Assignment >>
From the entries below, gather each line containing the word "without".

Stored data >>
_ _ _ _ _ _ _

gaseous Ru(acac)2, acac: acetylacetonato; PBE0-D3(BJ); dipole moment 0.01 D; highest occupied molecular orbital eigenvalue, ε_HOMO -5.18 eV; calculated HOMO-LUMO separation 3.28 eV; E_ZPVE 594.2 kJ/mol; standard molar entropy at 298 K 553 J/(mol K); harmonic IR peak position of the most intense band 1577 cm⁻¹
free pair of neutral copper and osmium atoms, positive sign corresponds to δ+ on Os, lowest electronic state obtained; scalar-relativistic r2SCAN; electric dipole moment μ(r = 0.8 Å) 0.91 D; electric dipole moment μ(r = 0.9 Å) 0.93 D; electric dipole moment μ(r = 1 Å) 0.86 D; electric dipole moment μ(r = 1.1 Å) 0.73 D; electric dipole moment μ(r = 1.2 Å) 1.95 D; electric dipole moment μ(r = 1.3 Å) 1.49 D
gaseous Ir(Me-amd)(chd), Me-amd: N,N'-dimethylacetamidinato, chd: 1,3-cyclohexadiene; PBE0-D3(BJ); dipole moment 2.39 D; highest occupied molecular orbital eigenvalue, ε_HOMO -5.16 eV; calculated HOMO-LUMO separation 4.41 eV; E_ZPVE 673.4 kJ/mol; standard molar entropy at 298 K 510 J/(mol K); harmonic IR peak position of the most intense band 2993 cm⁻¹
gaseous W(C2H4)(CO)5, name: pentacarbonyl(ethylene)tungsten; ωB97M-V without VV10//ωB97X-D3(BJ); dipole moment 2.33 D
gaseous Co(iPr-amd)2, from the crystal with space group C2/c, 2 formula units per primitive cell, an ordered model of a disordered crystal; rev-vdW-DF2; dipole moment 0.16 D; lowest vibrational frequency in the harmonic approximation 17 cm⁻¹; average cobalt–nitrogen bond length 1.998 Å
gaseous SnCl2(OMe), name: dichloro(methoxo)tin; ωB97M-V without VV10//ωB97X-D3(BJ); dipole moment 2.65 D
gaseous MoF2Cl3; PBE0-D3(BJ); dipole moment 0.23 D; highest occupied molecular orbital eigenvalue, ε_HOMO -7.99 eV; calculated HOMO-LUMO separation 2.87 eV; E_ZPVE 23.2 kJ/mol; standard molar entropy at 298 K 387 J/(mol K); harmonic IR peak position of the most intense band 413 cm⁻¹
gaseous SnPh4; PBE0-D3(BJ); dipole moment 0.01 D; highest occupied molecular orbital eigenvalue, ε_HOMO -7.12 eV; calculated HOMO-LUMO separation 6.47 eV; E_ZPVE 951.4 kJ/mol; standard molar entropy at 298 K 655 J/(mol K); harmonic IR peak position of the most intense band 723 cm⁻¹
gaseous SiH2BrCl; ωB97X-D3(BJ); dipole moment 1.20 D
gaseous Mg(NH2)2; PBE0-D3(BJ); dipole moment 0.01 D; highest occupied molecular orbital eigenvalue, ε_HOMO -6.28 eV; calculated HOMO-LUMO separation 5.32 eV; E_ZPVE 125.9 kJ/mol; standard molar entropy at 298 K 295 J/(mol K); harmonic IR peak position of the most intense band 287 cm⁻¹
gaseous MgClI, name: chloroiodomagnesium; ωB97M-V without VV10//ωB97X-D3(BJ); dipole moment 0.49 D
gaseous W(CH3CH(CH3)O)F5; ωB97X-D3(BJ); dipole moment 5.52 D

_ _ _ _ _ _ _

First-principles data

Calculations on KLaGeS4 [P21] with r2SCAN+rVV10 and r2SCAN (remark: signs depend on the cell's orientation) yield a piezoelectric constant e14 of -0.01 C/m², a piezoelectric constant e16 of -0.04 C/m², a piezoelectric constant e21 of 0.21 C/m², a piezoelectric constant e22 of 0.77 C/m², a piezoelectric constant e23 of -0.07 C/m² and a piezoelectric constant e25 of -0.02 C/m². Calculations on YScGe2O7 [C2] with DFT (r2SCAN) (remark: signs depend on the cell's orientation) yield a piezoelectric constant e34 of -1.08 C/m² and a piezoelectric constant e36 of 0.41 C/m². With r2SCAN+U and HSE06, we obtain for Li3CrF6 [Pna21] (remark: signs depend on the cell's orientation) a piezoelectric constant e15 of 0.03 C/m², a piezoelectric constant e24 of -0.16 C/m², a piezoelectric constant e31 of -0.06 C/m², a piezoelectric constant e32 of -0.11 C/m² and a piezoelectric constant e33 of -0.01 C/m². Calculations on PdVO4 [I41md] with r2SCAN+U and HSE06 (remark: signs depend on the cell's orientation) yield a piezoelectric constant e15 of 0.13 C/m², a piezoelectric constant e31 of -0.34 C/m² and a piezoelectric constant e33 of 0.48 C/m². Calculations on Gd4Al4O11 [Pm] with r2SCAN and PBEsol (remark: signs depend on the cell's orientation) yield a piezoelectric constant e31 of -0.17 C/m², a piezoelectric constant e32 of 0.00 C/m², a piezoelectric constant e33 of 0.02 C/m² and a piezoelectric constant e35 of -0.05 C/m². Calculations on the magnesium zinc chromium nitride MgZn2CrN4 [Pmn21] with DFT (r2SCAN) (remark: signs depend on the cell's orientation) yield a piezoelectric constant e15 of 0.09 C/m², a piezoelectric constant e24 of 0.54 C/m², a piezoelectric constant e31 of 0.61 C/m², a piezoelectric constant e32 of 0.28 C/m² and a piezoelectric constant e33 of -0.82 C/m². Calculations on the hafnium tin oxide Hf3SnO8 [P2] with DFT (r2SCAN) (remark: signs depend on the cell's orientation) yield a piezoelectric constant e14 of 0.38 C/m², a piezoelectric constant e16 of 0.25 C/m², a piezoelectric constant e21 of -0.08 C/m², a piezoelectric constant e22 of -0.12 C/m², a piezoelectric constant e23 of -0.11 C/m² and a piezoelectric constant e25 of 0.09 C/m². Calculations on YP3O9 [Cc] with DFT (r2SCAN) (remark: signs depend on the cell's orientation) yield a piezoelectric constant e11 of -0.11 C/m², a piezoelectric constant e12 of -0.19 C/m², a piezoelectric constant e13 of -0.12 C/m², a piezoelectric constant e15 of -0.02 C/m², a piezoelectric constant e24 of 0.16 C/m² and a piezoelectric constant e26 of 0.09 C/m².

_ _ _ _ _ _ _

Your response >>
gaseous W(C2H4)(CO)5, name: pentacarbonyl(ethylene)tungsten; ωB97M-V without VV10//ωB97X-D3(BJ); dipole moment 2.33 D
gaseous SnCl2(OMe), name: dichloro(methoxo)tin; ωB97M-V without VV10//ωB97X-D3(BJ); dipole moment 2.65 D
gaseous MgClI, name: chloroiodomagnesium; ωB97M-V without VV10//ωB97X-D3(BJ); dipole moment 0.49 D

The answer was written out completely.